Exercise goal: Print the data that follows without changing a single word.

Data:
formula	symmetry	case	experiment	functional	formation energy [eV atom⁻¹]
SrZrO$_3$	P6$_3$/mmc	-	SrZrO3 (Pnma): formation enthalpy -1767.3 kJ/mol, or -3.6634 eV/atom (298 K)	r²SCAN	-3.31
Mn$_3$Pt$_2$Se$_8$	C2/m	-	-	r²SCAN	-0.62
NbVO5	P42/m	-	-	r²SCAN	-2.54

Solved problem:
formula	symmetry	case	experiment	functional	formation energy [eV atom⁻¹]
SrZrO$_3$	P6$_3$/mmc	-	SrZrO3 (Pnma): formation enthalpy -1767.3 kJ/mol, or -3.6634 eV/atom (298 K)	r²SCAN	-3.31
Mn$_3$Pt$_2$Se$_8$	C2/m	-	-	r²SCAN	-0.62
NbVO5	P42/m	-	-	r²SCAN	-2.54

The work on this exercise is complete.